## Problem requirements
Among the lines below, copy exactly those from the one with "Calculated properties" through the one with "HSE06 predicts that CrTeCl", counting both ends.

Collected data
------------------------------
At the r²SCAN+rVV10 level, Tl₂GeO₃ (Cmc2₁) shows a layer thickness between outermost nuclei of 5.12 Å, a layer spacing in the crystal of 7.87 Å and a shortest contact between layers of 3.73 Å.
At the HSE06 level, the Sn-C pair (Sn_Ga–C_N) in gallium(III) nitride (GaN) (remark: the host may rearrange around C_N(+3)) shows a binding energy (positive if they attract) (Fermi level at the valence band's top) of -0.09 eV.
At the r2SCAN level, the (101) surface of SrCu2(SeO3)2Cl2 (P21) (ending in Cl over CuCl, SeO and SrO) shows a moment within spheres of topmost atoms (Cu) of 0.61 μB.
According to HSE06, a N atom occupying a Te lattice site in MgCd₄Te₅ (I4̄m2) (4f site at (0, 0.5, 0.05)) has a transition level above valence band (+1/0) of 0.03 eV, a transition level below conduction band (+1/0) of 1.83 eV, a transition level above valence band (0/-1) of 0.07 eV and a transition level below conduction band (0/-1) of 1.79 eV.
According to DD-RSH-CAM, the W interstitial in rhombohedral yttrium oxyfluoride (R3̄m) (remark: further charges may be stable) has an emission width at 300 K (electron capture at charge +3) of 0.64 eV.
At the r²SCAN+rVV10 with HSE06 band edges level, interstitial Te in NiAs-type magnesium telluride (P6₃/mmc) shows a transition level above valence band (+2/0) of 0.14 eV and a transition level below conduction band (+2/0) of 1.37 eV.
According to r²SCAN with HSE06 band edges, a vacant Zn site in ZnBe₃Te₄ (P4̄3m) (growth conditions most conducive to defect formation) (remark: further charges may be stable) has a formation energy with Fermi level in mid gap of 0.26 eV.
According to r²SCAN+U+rVV10, KFeH4P4O14 (P-1) has an exfoliation energy without relaxing the layer of 97.7 meV/Å², a layer spacing in the crystal of 7.62 Å and a shortest contact between layers of 1.51 Å.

First-principles data

PtAg3 in I4/mmm, (100) surface, 6.1 Å film by r2SCAN+SOC -> E_vac − E_F 4.58 eV
Be₃Se₄Zn in P4̄3m, Bi_Se, 1 in 32 by DFT (r2SCAN) -> net μ_spin per cell 1 μ_B, maximum site-projected spin moment 0.182 μ_B
Cd₂MgSeTe₂ in P3m1, neutral Hᵢ, 36-atom cell by DFT-PBEsol (remark: doubtful: the moment doesn't fit the electron count, so bands are partly filled on this k-mesh) -> net μ_spin per cell 0.778 μ_B, maximum site-projected spin moment 0.059 μ_B
CGeSi₂ in Pmc2₁ by DFT-PBEsol -> average DOS within approximately ±0.4 eV of the Fermi level 0.126 states/eV per atom
BIn₂P₃ in I4̄m2 by DFT (r2SCAN) (remark: doubtful) -> CBM effective mass 0.26 m0
AlPSe₃ in R3, ultrathin sheet, 1 layer by vdW-DF3-opt2 -> directionally averaged hole effective mass (harmonic mean) 0.344 m0
Ge₆MoWZr₈ in I4̄2m by DFT (r2SCAN) -> bulk elastic modulus 150 GPa
HgO₄W in C2/c, Ga_Hg, 1 in 4 by DFT (r2SCAN) (remark: doubtful) -> substitution energy E_sub -1.27 eV
CuO₃Sr₂ in Immm, Be_Cu, 1 in 5 by DFT (r2SCAN) (remark: doubtful: the average over energy may be far from the value at the Fermi level itself, and can even change the other way) -> average DOS within approximately ±0.4 eV of the Fermi level 0.127 states/eV per atom
HgS₃Zn₂(112̄0) in R3m, 3.9 Å film by DFT-PBEsol -> specific surface energy 0.28 J m⁻²
C₃CoN₂PSr₃ in Pm by DFT-PBEsol -> calculated E_g 0.52 eV
GeNi₃(100) in Pmmn, 8.1 Å film by DFT (LDA) -> E_vac − E_F 5.08 eV
NbPt₈ in I4/mmm by r2SCAN+SOC -> average DOS within approximately ±0.2 eV of the Fermi level 0.847 states/eV per atom
At₂Cd in R3̄m by rVV10 -> formation energy from the elements -0.60 eV/atom
YRh2PdGa4 in R-3m by DFT (r2SCAN) -> length of lattice vector a 4.219 Å, lattice parameter c 25.75 Å
CuNiPt₂Ti₂Zn₂ in P4̄m2 by DFT-PBEsol -> length of lattice vector a 4.237 Å, lattice parameter c 6.111 Å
At the r2SCAN+rVV10 level, one Ne atom in fluorosilicate glass (SiOF) with 7% F (modelled as Si36F8O68) (at one cell's lowest site, centred 3.03 Å from the nearest atom of the undisturbed glass, closest contact Ne to F 3.03 Å) (remark: not checked against measurements; the glass is a bond-switching model) shows a solution energy E_sol (gas-phase reference, negative = bound) of -0.15 eV and a ZPE correction to E_sol of 0.01 eV.

At the optB86b-vdW on r2SCAN geometries level, interstitial Co in ZrN (Fm-3m) (remark: not checked against measurements) shows a dissolution energy of Co, referenced to bulk Co of 5.80 eV.

According to PBEsol on r2SCAN geometries, interstitial Au in Ta2N (P-31m) (remark: not checked against measurements) has a dissolution energy of Au, referenced to bulk Au of 7.26 eV.

According to DD-PBE0 on r2SCAN geometries, ruthenium interstitial in amorphous Nb2O5 (charge +3, Fermi level at mid-gap, mean over cells' lowest sites) (remark: not checked against measurements; a learned potential made the glass; the glass settled further in some cells) has an insertion energy relative to an isolated Ru atom of -6.46 eV.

Calculated properties

r2SCAN predicts that Mg7Pd2Ga2 (C2/m) has a theoretical band gap of 0.0 eV.
r2SCAN gives Ta2WBe2 (P4/mbm) a theoretical band gap of 0.0 eV.
r2SCAN predicts that Ni2Ir (Cmcm) has a theoretical band gap of 0.0 eV.
r2SCAN predicts that Ca5ZnO6 (P4/mmm) has a theoretical band gap of 3.2 eV.
HSE06 gives Li3LaBi2 (P-3m1) a theoretical band gap of 0.3 eV.
HSE06 predicts that CrTeCl (Pmmn) has a theoretical band gap of 0.0 eV.
r2SCAN+rVV10 gives Co(C5H3ON4)(N3)·H2O (P21/c) a theoretical band gap of 1.5 eV.
r2SCAN+rVV10 gives MgZn4Te5 (I-4) a theoretical band gap of 2.1 eV.
r2SCAN+U+rVV10 predicts that NiMn3O8 (R-3m) has a theoretical band gap of 1.3 eV.
PBEsol gives ZrCu4Ag (F-43m) a theoretical band gap of 0.0 eV.
HSE06 predicts that Ca3TiV12O32 (C2/m) has a theoretical band gap of 1.6 eV.
PBEsol gives CoPSe (Pbca) a theoretical band gap of 0.6 eV.
an optimally tuned hybrid with spin-orbit coupling gives SrGeO2 (Pmmn) a theoretical band gap of 3.8 eV.
B3LYP predicts that TiSi15S32 (I-4) has a theoretical band gap of 3.3 eV.
HSEsol gives MgCdSeS (P3m1) a theoretical band gap of 2.4 eV.
HSE06 gives Gd4SiI5 (C2/m) a theoretical band gap of 0.0 eV.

DFT results

With HSE, we obtain for fluorite-type Sn2Pt (+2.4% equibiaxial strain in (110), other strain components zero) (remark: without LO-TO splitting) a highest phonon wavenumber at q = 0 (without LO–TO splitting) of 135 1/cm.

Calculations on Ru2TaV3 in P4/mmm, no. 123 with HSE yield a calculated VBM–CBM gap of 0.0 eV.

With v2-sregTM, we obtain for Fe5Ru in Cmmm a density of electronic states g(E) within roughly 0.2 eV on either side of the Fermi level of 0.903 states/eV per atom, an electron spin polarization in an energy window around EF of 38.99 % and a largest atomic spin magnetic moment of 2.536 μ_B.

Calculations on SnW in I4/mmm, no. 139 with GGA-PBEsol yield a volumetric mass density of 12.40 g/cm³, an average distance from each atom to its closest neighbor of 2.779 angstrom, a lattice parameter a of 3.198 angstrom, a unit-cell parameter c of 15.84 angstrom and a W-site bond length averaged over the 13 nearest neighbours of 2.941 angstrom.

Calculations on Nb3C in Immm, no. 71 with SCAN+rVV10 (remark: doubtful: it includes the strain energy of another functional's geometry) yield a formation energy per atom of -0.3 eV atom⁻¹.

With r²SCAN, we obtain for Zn3Zr2Ti in P4/mmm, no. 123 an atomic volume of 17 Å³ per atom.

With GGA-PBEsol, we obtain for Na3AgF3Br in Pm-3m a B0 of 38 GPa.

When unstrained Mg2Si (antifluorite, Fm-3m) is measured, the smallest direct gap is 2.27 eV (E0 transition at k = 0, tentative assignment, electroreflectance). Calculations on Mg2Si (magnesium silicide) in Fm-3m, no. 225 ((111) in-plane biaxial strain of -2%) with r²SCAN yield a calculated lowest direct band-gap energy E_dir of 2.362 eV.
First-principles data

We ran r2SCAN ΔSCF on r2SCAN+rVV10 geometries on a surface Al atom (bonded to 2 F and 3 O; 1.6 Å below the adsorbate-free surface's top heavy atom; one of 2 alike) beside reacted BCl3 (split into BCl2 (on O) and Cl (on Al)) on amorphous Al<sub>2</sub>O<sub>3</sub> surface at a coverage of 7.2 F atoms per nm² (adsorbed at an areal density of 0.90/nm²) (remark: its lab check passed, but had no case like this; one small patch, and a learned potential made the glass; the surface is metastable, as it has a lower form; other products may be lower) and found that its Al 2p3/2 binding energy shift relative to the substrate peak is 0.80 eV, its initial-state contribution to the Al 2p3/2 core-level shift relative to the substrate peak is 0.52 eV and its final-state relaxation term in BE(Al 2p3/2) − BE(substrate Al 2p3/2) is 0.28 eV.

formula & symmetry & theory & remark & bulk modulus [GPa] & measured \\
\hline
Au3Ga & Pm-3m & GGA-PBE & - & 122 & - \\
SbBN$_2$ & P-3m1 & rev-vdW-DF2 & - & 69 & - \\
ZrTaSi$_2$ & Pmm2 & PET-OMAD-S (machine-learned potential) & doubtful: it relaxed to a cell whose proportions differ from the given one's by over 8% & 142 & - \\
TaNbN2 & P-3m1 & PET-OMat-S (machine-learned potential) & - & 314 & - \\
SnC$_2$O$_6$ & C2 & GGA-PBEsol & - & 99 & - \\
fcc rhenium & - & GGA-PBE & - & 364 & Re (P63/mmc): bulk modulus = 372 GPa (300 K) \\
Mo$_2$Rh$_2$Cu & I4mm & SevenNet-0 (machine-learned potential) & - & 214 & - \\
Ti$_3$AlSi & Pm-3m & GGA-PBE & - & 93 & - \\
{"compound": "rhombohedral Tb₄Se₃", "space_group": "R3̄m, no. 166", "method": "r2SCAN+rVV10", "density [g/cm3]": 8.12, "energy above the convex hull of competing phases [meV per atom]": 28, "Fermi-level density of states [per eV per atom]": 0.37}
{"compound": "Gd2Co7B3", "space_group": "P6/mmm", "method": "DFT-r2SCAN", "volume [A^3/atom]": 11.6}
{"compound": "hexagonal Ba₅Nb₃O₁₂F", "space_group": "P6₃/m, no. 176", "system": "(0001) face", "method": "band alignment in G0W0 (on r2SCAN's bands)", "G0W0 ionization potential of the most stable surface [eV]": 7.27, "one-shot GW electron affinity at the most stable facet [eV]": 0.51}
{"compound": "rhombohedral Bi₂Se₃", "space_group": "R3̄m, no. 166", "system": "(0001) face", "method": "r2SCAN+rVV10", "ionization potential (IP) [eV]": 5.89}
{"compound": "rhombohedral Mn₃WSe₆", "space_group": "R3, no. 146", "method": "DFT-r2SCAN", "density [g/cm3]": 6.33, "energy above the convex hull of competing phases [meV per atom]": 162, "E_coh per atom [eV/atom]": 3.88, "Fermi-level density of states [per eV per atom]": 0.06}
{"compound": "monoclinic Cu₂In₂Se₃S", "space_group": "C2, no. 5", "system": "(110) face", "method": "DFT-r2SCAN", "E_surf [J/m2]": 0.44}
{"compound": "Zr3N", "space_group": "R-3c", "system": "dilute P solute", "method": "DFT-r2SCAN", "solution energy of P [eV]": -2.43, "P solution enthalpy at saturation [eV]": 1.34, "volume change per P solute atom [Å3]": 15.0}
{"compound": "InN", "method": "DFT-HSE06", "ΔHf [eV/atom]": 0.07, "measured": "formation enthalpy -4.8 kcal/mol, or -0.104 eV/atom (298 K)"}
{"compound": "Zr4CuSi", "space_group": "P4/mcc", "method": "DFT-r2SCAN", "ΔHf [eV/atom]": -0.44}
{"compound": "rhombohedral HoBiS₃", "space_group": "R3c, no. 161", "method": "DFT-HSE06", "remark": "4f levels left out", "calculated minimum direct band gap [eV]": 2.53}
{"compound": "monoclinic Pd₇Au₅", "space_group": "C2/m, no. 12", "method": "DFT-r2SCAN", "ΔHf [eV/atom]": -0.06}
{"compound": "tetragonal Nb₅GaSb₂", "space_group": "I4/mcm, no. 140", "method": "DFT-r2SCAN", "ΔHf [eV/atom]": -0.39}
------------------------------
## Answer space
Calculated properties

r2SCAN predicts that Mg7Pd2Ga2 (C2/m) has a theoretical band gap of 0.0 eV.
r2SCAN gives Ta2WBe2 (P4/mbm) a theoretical band gap of 0.0 eV.
r2SCAN predicts that Ni2Ir (Cmcm) has a theoretical band gap of 0.0 eV.
r2SCAN predicts that Ca5ZnO6 (P4/mmm) has a theoretical band gap of 3.2 eV.
HSE06 gives Li3LaBi2 (P-3m1) a theoretical band gap of 0.3 eV.
HSE06 predicts that CrTeCl (Pmmn) has a theoretical band gap of 0.0 eV.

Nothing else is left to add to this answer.